Begin at the top of the following data. Copy each line exactly until you have copied the line containing "Calculations on glassy".

Stored data:
---------------
# Learned estimates of DFT results (not first-principles results)

With ML-HSE06+SOC, we obtain for the ZnxCd1−xSe (x = 0.1875)–Hg0.625Cd0.375S0.8125Te0.1875 heterointerface, strained to ZnTe (001) (remark: this method failed a lab check) an electron barrier from the first layer into the second of -0.64 eV.
Calculations on the In0.375Al0.625P0.9375Sb0.0625–AlxGa1−xAs (x = 0.6875) heterointerface, strained to GaAs0.875P0.125 (001) with ML-HSE06+SOC (remark: this method failed a lab check) yield an electron barrier from the first layer into the second of 0.21 eV.
With ML-r²SCAN+rVV10, we obtain for GeSb2Te4(0001) on top of Ag3Sn(100) (remark: this method failed a lab check) a work of separation of 0.59 J/m².
With ML-HSE06, we obtain for K on Ba's site in Ba3P2 [Ia-3] (remark: further charges may be stable) a transition level above valence band (0/-1) of 0.34 eV.
With ML-r²SCAN, we obtain for the (0001) Br6CNaRb surface [P-31m] a surface energy of 0.07 J/m².
Calculations on P-3m1 Sm2O2S(0001) on Pm-3n V3Sn(100) with ML-r²SCAN+rVV10 (remark: this method failed a lab check) yield a work of separation of 2.00 J/m².
Calculations on the Zn0.25Mg0.75S0.4375Te0.5625–CdS1−xTex (x = 0.625) heterointerface, strained to Zn0.5625Cd0.4375Te (001) with ML-HSE06+SOC (remark: this method failed a lab check) yield a hole barrier from the first layer into the second of -0.34 eV.
Calculations on glassy Si–Ta–O–N (18.9 at.% Si, 13.7 at.% Ta, 58.7 at.% O and 8.8 at.% N) with ML-r²SCAN (remark: a learned potential made the glass) yield a predicted gap with tail states of 2.93 eV.
With ML-r²SCAN, we obtain for the largely disordered NbTl/Al2O3 interface (remark: a learned potential made the glass; this method failed a lab check) an effective work function of 4.00 eV.
With ML-r²SCAN+rVV10, we obtain for C2/c Cu6Sn5(100) on Fd-3m Ge(100) (remark: this method failed a lab check) a work of separation of 1.67 J/m².
With ML-r²SCAN, we obtain for the (01-15) surface of Pa2OsCu3 [R-3m] a work function of 3.57 eV.
Calculations on the (11-20) Ba3La6N4O9Y5 surface [P3m1] with ML-r²SCAN yield a work function of 2.43 eV.
Calculations on a-SiO2/a-HfO2 (oxide layer: 50% Al + 50% Y) with ML-r²SCAN (remark: a learned potential made the glass; this method failed a lab check; the HfO2 is largely crystalline) yield a threshold shift of -0.171 V.
Calculations on SrCaLa2Nd2Te2O14 [P21/c] with ML-r²SCAN yield a formation energy of -2.83 eV per atom.
Calculations on RhTe2Y6 [Pnma] with ML-r²SCAN+rVV10 yield a shear modulus of 33.2 GPa.
With ML-r²SCAN, we obtain for Ga2Pt [Fm-3m] a phonon-limited resistivity at 300 K of 11.0 μΩ cm.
---------------
§ **Solution to this exercise**
# Learned estimates of DFT results (not first-principles results)

With ML-HSE06+SOC, we obtain for the ZnxCd1−xSe (x = 0.1875)–Hg0.625Cd0.375S0.8125Te0.1875 heterointerface, strained to ZnTe (001) (remark: this method failed a lab check) an electron barrier from the first layer into the second of -0.64 eV.
Calculations on the In0.375Al0.625P0.9375Sb0.0625–AlxGa1−xAs (x = 0.6875) heterointerface, strained to GaAs0.875P0.125 (001) with ML-HSE06+SOC (remark: this method failed a lab check) yield an electron barrier from the first layer into the second of 0.21 eV.
With ML-r²SCAN+rVV10, we obtain for GeSb2Te4(0001) on top of Ag3Sn(100) (remark: this method failed a lab check) a work of separation of 0.59 J/m².
With ML-HSE06, we obtain for K on Ba's site in Ba3P2 [Ia-3] (remark: further charges may be stable) a transition level above valence band (0/-1) of 0.34 eV.
With ML-r²SCAN, we obtain for the (0001) Br6CNaRb surface [P-31m] a surface energy of 0.07 J/m².
Calculations on P-3m1 Sm2O2S(0001) on Pm-3n V3Sn(100) with ML-r²SCAN+rVV10 (remark: this method failed a lab check) yield a work of separation of 2.00 J/m².
Calculations on the Zn0.25Mg0.75S0.4375Te0.5625–CdS1−xTex (x = 0.625) heterointerface, strained to Zn0.5625Cd0.4375Te (001) with ML-HSE06+SOC (remark: this method failed a lab check) yield a hole barrier from the first layer into the second of -0.34 eV.
Calculations on glassy Si–Ta–O–N (18.9 at.% Si, 13.7 at.% Ta, 58.7 at.% O and 8.8 at.% N) with ML-r²SCAN (remark: a learned potential made the glass) yield a predicted gap with tail states of 2.93 eV.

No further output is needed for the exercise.